§ Exercise:
Transcribe the data below verbatim from the line with "ML-HSE06 on a" to the line with "ML-r2SCAN+D3 run on". Include both of those lines.

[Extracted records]

=== Section Start ===

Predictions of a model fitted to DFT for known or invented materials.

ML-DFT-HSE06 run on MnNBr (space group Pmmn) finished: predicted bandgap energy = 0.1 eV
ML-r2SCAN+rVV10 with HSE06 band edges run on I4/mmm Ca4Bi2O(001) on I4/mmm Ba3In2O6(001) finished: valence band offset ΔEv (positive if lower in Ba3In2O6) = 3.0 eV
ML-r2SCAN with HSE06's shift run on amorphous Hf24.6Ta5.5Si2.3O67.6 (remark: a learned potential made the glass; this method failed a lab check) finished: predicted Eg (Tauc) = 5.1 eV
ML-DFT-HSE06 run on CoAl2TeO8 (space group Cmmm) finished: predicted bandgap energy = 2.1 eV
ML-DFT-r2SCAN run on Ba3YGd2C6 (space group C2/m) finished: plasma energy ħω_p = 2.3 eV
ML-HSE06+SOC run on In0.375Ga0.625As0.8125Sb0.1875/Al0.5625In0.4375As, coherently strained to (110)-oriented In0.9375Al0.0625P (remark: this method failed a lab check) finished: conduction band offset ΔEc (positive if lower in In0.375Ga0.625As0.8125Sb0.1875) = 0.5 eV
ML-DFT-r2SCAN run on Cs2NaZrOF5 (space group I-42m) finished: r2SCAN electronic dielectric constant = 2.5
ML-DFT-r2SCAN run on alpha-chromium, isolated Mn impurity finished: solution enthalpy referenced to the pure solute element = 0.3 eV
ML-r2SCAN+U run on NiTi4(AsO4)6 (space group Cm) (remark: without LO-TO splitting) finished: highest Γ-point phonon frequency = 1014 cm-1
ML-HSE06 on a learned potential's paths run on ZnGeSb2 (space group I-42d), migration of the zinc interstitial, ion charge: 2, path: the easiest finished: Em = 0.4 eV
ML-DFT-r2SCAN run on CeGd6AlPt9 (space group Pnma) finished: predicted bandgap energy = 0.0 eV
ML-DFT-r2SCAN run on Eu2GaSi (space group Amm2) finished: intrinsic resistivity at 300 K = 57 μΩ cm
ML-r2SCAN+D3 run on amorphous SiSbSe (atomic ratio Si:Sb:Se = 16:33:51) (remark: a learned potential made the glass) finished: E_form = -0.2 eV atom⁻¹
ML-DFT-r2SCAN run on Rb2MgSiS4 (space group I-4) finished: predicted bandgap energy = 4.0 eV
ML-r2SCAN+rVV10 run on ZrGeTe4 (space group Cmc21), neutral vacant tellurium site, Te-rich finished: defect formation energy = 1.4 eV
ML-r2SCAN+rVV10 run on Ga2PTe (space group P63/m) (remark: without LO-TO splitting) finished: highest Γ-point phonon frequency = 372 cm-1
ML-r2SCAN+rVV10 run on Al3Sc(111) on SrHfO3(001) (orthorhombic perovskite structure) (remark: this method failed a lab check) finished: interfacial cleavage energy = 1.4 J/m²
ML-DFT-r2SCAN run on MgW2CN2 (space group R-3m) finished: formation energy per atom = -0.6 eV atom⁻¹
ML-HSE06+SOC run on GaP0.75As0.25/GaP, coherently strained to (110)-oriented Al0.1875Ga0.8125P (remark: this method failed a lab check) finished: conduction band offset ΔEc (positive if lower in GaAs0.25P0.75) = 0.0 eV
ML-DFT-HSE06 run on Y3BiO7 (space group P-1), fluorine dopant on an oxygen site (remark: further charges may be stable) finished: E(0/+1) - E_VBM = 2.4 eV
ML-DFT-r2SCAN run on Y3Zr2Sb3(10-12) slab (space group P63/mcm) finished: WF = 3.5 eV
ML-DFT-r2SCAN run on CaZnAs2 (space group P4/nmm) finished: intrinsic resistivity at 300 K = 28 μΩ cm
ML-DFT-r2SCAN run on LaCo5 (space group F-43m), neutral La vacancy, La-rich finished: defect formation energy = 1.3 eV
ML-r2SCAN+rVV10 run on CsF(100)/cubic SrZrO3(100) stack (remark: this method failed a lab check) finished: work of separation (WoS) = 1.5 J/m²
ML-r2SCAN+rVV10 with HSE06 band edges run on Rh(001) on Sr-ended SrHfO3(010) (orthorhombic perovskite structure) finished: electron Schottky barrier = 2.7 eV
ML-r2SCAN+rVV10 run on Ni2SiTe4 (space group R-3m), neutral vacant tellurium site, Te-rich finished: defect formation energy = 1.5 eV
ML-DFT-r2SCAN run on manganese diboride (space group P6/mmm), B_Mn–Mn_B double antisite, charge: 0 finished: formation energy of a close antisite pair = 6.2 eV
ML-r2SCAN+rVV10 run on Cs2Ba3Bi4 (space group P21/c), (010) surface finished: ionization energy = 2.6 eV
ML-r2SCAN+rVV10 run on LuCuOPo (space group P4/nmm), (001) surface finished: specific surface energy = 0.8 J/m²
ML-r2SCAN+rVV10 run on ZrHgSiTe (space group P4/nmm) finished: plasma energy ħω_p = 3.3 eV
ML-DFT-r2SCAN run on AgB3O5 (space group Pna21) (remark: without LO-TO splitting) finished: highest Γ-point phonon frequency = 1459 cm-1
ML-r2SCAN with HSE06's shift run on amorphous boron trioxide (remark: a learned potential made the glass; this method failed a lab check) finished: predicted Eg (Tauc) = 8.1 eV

=== Section End ===

§ Expected answer:
ML-HSE06 on a learned potential's paths run on ZnGeSb2 (space group I-42d), migration of the zinc interstitial, ion charge: 2, path: the easiest finished: Em = 0.4 eV
ML-DFT-r2SCAN run on CeGd6AlPt9 (space group Pnma) finished: predicted bandgap energy = 0.0 eV
ML-DFT-r2SCAN run on Eu2GaSi (space group Amm2) finished: intrinsic resistivity at 300 K = 57 μΩ cm
ML-r2SCAN+D3 run on amorphous SiSbSe (atomic ratio Si:Sb:Se = 16:33:51) (remark: a learned potential made the glass) finished: E_form = -0.2 eV atom⁻¹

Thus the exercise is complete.